The task> Your output should be the entries below, exact in every detail.

== Data under study

# Estimates from a network trained on simulations for known or invented materials

Compound; Space group; System; Theory; Result
BaCO3; Pnma; -; ML-DFT-r2SCAN; average lattice thermal conductivity κ_L at 300 K without isotope scattering (Boltzmann transport equation, r2SCAN) 2.55 W/m·K
C₁₁H₈HgI₃N₃O; C2/m, no. 12; -; ML-r2SCAN+rVV10; average lattice thermal conductivity κ_L at 300 K without isotope scattering (Boltzmann transport equation, r2SCAN) 1.01 W/m·K
Cr1 Fr1 P2 S7; P6₃/m, no. 176; -; ML-DFT-r2SCAN; average lattice thermal conductivity κ_L at 300 K without isotope scattering (Boltzmann transport equation, r2SCAN) 1.18 W/m·K
Gd1 La1 O5 Si1; P2₁/c, no. 14; at 300 K; ML-DFT-r2SCAN; isotope-pure lattice thermal conductivity (LTC) 2.65 W/m·K
As1 In1 Se1 Zn1; R3m, no. 160; at 300 K; ML-r2SCAN+rVV10; isotope-pure lattice thermal conductivity (LTC) 9.7 W/m·K
In2 Mg1 O4; Fd3̄m, no. 227; -; ML-DFT-r2SCAN; average lattice thermal conductivity κ_L at 300 K without isotope scattering (Boltzmann transport equation, r2SCAN) 23.9 W/m·K
Be2 O1 S1; I4̄2d, no. 122; -; ML-DFT-r2SCAN; average lattice thermal conductivity κ_L at 300 K without isotope scattering (Boltzmann transport equation, r2SCAN) 79 W/m·K
Co1 Mg1 O12 Pt6; P2₁, no. 4; at 300 K; ML-r2SCAN+U; isotope-pure lattice thermal conductivity (LTC) 26.8 W/m·K
C7H8O5; C2/c; -; ML-DFT-r2SCAN; average lattice thermal conductivity κ_L at 300 K without isotope scattering (Boltzmann transport equation, r2SCAN) 1.64 W/m·K
Cl1 O1 Sc1; Pmmn, no. 59; at 300 K; ML-r2SCAN+U+rVV10; isotope-pure lattice thermal conductivity (LTC) 8.5 W/m·K
Mg1 O12 W4; P1, no. 1; at 300 K; ML-DFT-r2SCAN; isotope-pure lattice thermal conductivity (LTC) 7.7 W/m·K
AlCrO3; Pnma; at 300 K; ML-r2SCAN+U; isotope-pure lattice thermal conductivity (LTC) 18.4 W/m·K
Hf2TiO6; P42/mnm; -; ML-DFT-r2SCAN; average lattice thermal conductivity κ_L at 300 K without isotope scattering (Boltzmann transport equation, r2SCAN) 7.1 W/m·K
Se4 Sn1 Y2; Pnma, no. 62; at 300 K; ML-r2SCAN+rVV10; isotope-pure lattice thermal conductivity (LTC) 0.74 W/m·K
B3 Cl1 O4; P2/c, no. 13; at 300 K; ML-DFT-r2SCAN; isotope-pure lattice thermal conductivity (LTC) 4.2 W/m·K
Mg2HgBaSe4; I-42m; -; ML-r2SCAN+rVV10; average lattice thermal conductivity κ_L at 300 K without isotope scattering (Boltzmann transport equation, r2SCAN) 1.09 W/m·K
Ag2 Au1 Ta1 Te4; P4̄2m, no. 111; -; ML-DFT-r2SCAN; average lattice thermal conductivity κ_L at 300 K without isotope scattering (Boltzmann transport equation, r2SCAN) 1.97 W/m·K
P4ON6; Pnnm; at 300 K; ML-DFT-r2SCAN; isotope-pure lattice thermal conductivity (LTC) 28.3 W/m·K
Zr3MoN6; Cmc21; at 300 K; ML-DFT-r2SCAN; isotope-pure lattice thermal conductivity (LTC) 6.8 W/m·K
Li3TaO4; C2/m; at 300 K; ML-DFT-r2SCAN; isotope-pure lattice thermal conductivity (LTC) 2.84 W/m·K
As2 O23 Ra1 Rb9 Re3 Zn2; P1̄, no. 2; at 300 K; ML-DFT-r2SCAN; isotope-pure lattice thermal conductivity (LTC) 0.48 W/m·K
C₆H₈N₄S; C2/c, no. 15; -; ML-DFT-r2SCAN; average lattice thermal conductivity κ_L at 300 K without isotope scattering (Boltzmann transport equation, r2SCAN) 1.59 W/m·K
Sb3 Se6 Y1; Pmn2₁, no. 31; -; ML-DFT-r2SCAN; average lattice thermal conductivity κ_L at 300 K without isotope scattering (Boltzmann transport equation, r2SCAN) 0.86 W/m·K
Ba6 N6 O1 W2; R3̄, no. 148; at 300 K; ML-DFT-r2SCAN; isotope-pure lattice thermal conductivity (LTC) 1.36 W/m·K
K1 La1 Se5 Sn3; R3m, no. 160; at 300 K; ML-DFT-r2SCAN; isotope-pure lattice thermal conductivity (LTC) 0.80 W/m·K
C2 Pt1 Rb2; P3̄m1, no. 164; at 300 K; ML-DFT-r2SCAN; isotope-pure lattice thermal conductivity (LTC) 7.0 W/m·K
DyTaO4; P2/c; at 300 K; ML-DFT-r2SCAN; isotope-pure lattice thermal conductivity (LTC) 7.1 W/m·K
La2TaMn2CdSn2O14; P-4m2; at 300 K; ML-r2SCAN+U; isotope-pure lattice thermal conductivity (LTC) 3.7 W/m·K
Ba15Sr5As8S8; Ibam; -; ML-DFT-r2SCAN; average lattice thermal conductivity κ_L at 300 K without isotope scattering (Boltzmann transport equation, r2SCAN) 0.91 W/m·K
Fr1 Rb3 S2; P4̄m2, no. 115; at 300 K; ML-r2SCAN+rVV10; isotope-pure lattice thermal conductivity (LTC) 1.10 W/m·K
Cu1 Fe2 Ho3 S21 Sc6 Sn3; P1̄, no. 2; at 300 K; ML-DFT-r2SCAN; isotope-pure lattice thermal conductivity (LTC) 1.17 W/m·K
Cs2 Ge1 Hg1; Cmcm, no. 63; temperature: 300; ML-DFT-r2SCAN; average lattice thermal conductivity κ_L at 300 K without isotope scattering (Boltzmann transport equation, r2SCAN) 0.42 W/m·K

====

Exercise solution>
# Estimates from a network trained on simulations for known or invented materials

Compound; Space group; System; Theory; Result
BaCO3; Pnma; -; ML-DFT-r2SCAN; average lattice thermal conductivity κ_L at 300 K without isotope scattering (Boltzmann transport equation, r2SCAN) 2.55 W/m·K
C₁₁H₈HgI₃N₃O; C2/m, no. 12; -; ML-r2SCAN+rVV10; average lattice thermal conductivity κ_L at 300 K without isotope scattering (Boltzmann transport equation, r2SCAN) 1.01 W/m·K
Cr1 Fr1 P2 S7; P6₃/m, no. 176; -; ML-DFT-r2SCAN; average lattice thermal conductivity κ_L at 300 K without isotope scattering (Boltzmann transport equation, r2SCAN) 1.18 W/m·K
Gd1 La1 O5 Si1; P2₁/c, no. 14; at 300 K; ML-DFT-r2SCAN; isotope-pure lattice thermal conductivity (LTC) 2.65 W/m·K
As1 In1 Se1 Zn1; R3m, no. 160; at 300 K; ML-r2SCAN+rVV10; isotope-pure lattice thermal conductivity (LTC) 9.7 W/m·K
In2 Mg1 O4; Fd3̄m, no. 227; -; ML-DFT-r2SCAN; average lattice thermal conductivity κ_L at 300 K without isotope scattering (Boltzmann transport equation, r2SCAN) 23.9 W/m·K
Be2 O1 S1; I4̄2d, no. 122; -; ML-DFT-r2SCAN; average lattice thermal conductivity κ_L at 300 K without isotope scattering (Boltzmann transport equation, r2SCAN) 79 W/m·K
Co1 Mg1 O12 Pt6; P2₁, no. 4; at 300 K; ML-r2SCAN+U; isotope-pure lattice thermal conductivity (LTC) 26.8 W/m·K
C7H8O5; C2/c; -; ML-DFT-r2SCAN; average lattice thermal conductivity κ_L at 300 K without isotope scattering (Boltzmann transport equation, r2SCAN) 1.64 W/m·K
Cl1 O1 Sc1; Pmmn, no. 59; at 300 K; ML-r2SCAN+U+rVV10; isotope-pure lattice thermal conductivity (LTC) 8.5 W/m·K
Mg1 O12 W4; P1, no. 1; at 300 K; ML-DFT-r2SCAN; isotope-pure lattice thermal conductivity (LTC) 7.7 W/m·K
AlCrO3; Pnma; at 300 K; ML-r2SCAN+U; isotope-pure lattice thermal conductivity (LTC) 18.4 W/m·K
Hf2TiO6; P42/mnm; -; ML-DFT-r2SCAN; average lattice thermal conductivity κ_L at 300 K without isotope scattering (Boltzmann transport equation, r2SCAN) 7.1 W/m·K
Se4 Sn1 Y2; Pnma, no. 62; at 300 K; ML-r2SCAN+rVV10; isotope-pure lattice thermal conductivity (LTC) 0.74 W/m·K
B3 Cl1 O4; P2/c, no. 13; at 300 K; ML-DFT-r2SCAN; isotope-pure lattice thermal conductivity (LTC) 4.2 W/m·K
Mg2HgBaSe4; I-42m; -; ML-r2SCAN+rVV10; average lattice thermal conductivity κ_L at 300 K without isotope scattering (Boltzmann transport equation, r2SCAN) 1.09 W/m·K
Ag2 Au1 Ta1 Te4; P4̄2m, no. 111; -; ML-DFT-r2SCAN; average lattice thermal conductivity κ_L at 300 K without isotope scattering (Boltzmann transport equation, r2SCAN) 1.97 W/m·K
P4ON6; Pnnm; at 300 K; ML-DFT-r2SCAN; isotope-pure lattice thermal conductivity (LTC) 28.3 W/m·K
Zr3MoN6; Cmc21; at 300 K; ML-DFT-r2SCAN; isotope-pure lattice thermal conductivity (LTC) 6.8 W/m·K
Li3TaO4; C2/m; at 300 K; ML-DFT-r2SCAN; isotope-pure lattice thermal conductivity (LTC) 2.84 W/m·K
As2 O23 Ra1 Rb9 Re3 Zn2; P1̄, no. 2; at 300 K; ML-DFT-r2SCAN; isotope-pure lattice thermal conductivity (LTC) 0.48 W/m·K
C₆H₈N₄S; C2/c, no. 15; -; ML-DFT-r2SCAN; average lattice thermal conductivity κ_L at 300 K without isotope scattering (Boltzmann transport equation, r2SCAN) 1.59 W/m·K
Sb3 Se6 Y1; Pmn2₁, no. 31; -; ML-DFT-r2SCAN; average lattice thermal conductivity κ_L at 300 K without isotope scattering (Boltzmann transport equation, r2SCAN) 0.86 W/m·K
Ba6 N6 O1 W2; R3̄, no. 148; at 300 K; ML-DFT-r2SCAN; isotope-pure lattice thermal conductivity (LTC) 1.36 W/m·K
K1 La1 Se5 Sn3; R3m, no. 160; at 300 K; ML-DFT-r2SCAN; isotope-pure lattice thermal conductivity (LTC) 0.80 W/m·K
C2 Pt1 Rb2; P3̄m1, no. 164; at 300 K; ML-DFT-r2SCAN; isotope-pure lattice thermal conductivity (LTC) 7.0 W/m·K
DyTaO4; P2/c; at 300 K; ML-DFT-r2SCAN; isotope-pure lattice thermal conductivity (LTC) 7.1 W/m·K
La2TaMn2CdSn2O14; P-4m2; at 300 K; ML-r2SCAN+U; isotope-pure lattice thermal conductivity (LTC) 3.7 W/m·K
Ba15Sr5As8S8; Ibam; -; ML-DFT-r2SCAN; average lattice thermal conductivity κ_L at 300 K without isotope scattering (Boltzmann transport equation, r2SCAN) 0.91 W/m·K
Fr1 Rb3 S2; P4̄m2, no. 115; at 300 K; ML-r2SCAN+rVV10; isotope-pure lattice thermal conductivity (LTC) 1.10 W/m·K
Cu1 Fe2 Ho3 S21 Sc6 Sn3; P1̄, no. 2; at 300 K; ML-DFT-r2SCAN; isotope-pure lattice thermal conductivity (LTC) 1.17 W/m·K
Cs2 Ge1 Hg1; Cmcm, no. 63; temperature: 300; ML-DFT-r2SCAN; average lattice thermal conductivity κ_L at 300 K without isotope scattering (Boltzmann transport equation, r2SCAN) 0.42 W/m·K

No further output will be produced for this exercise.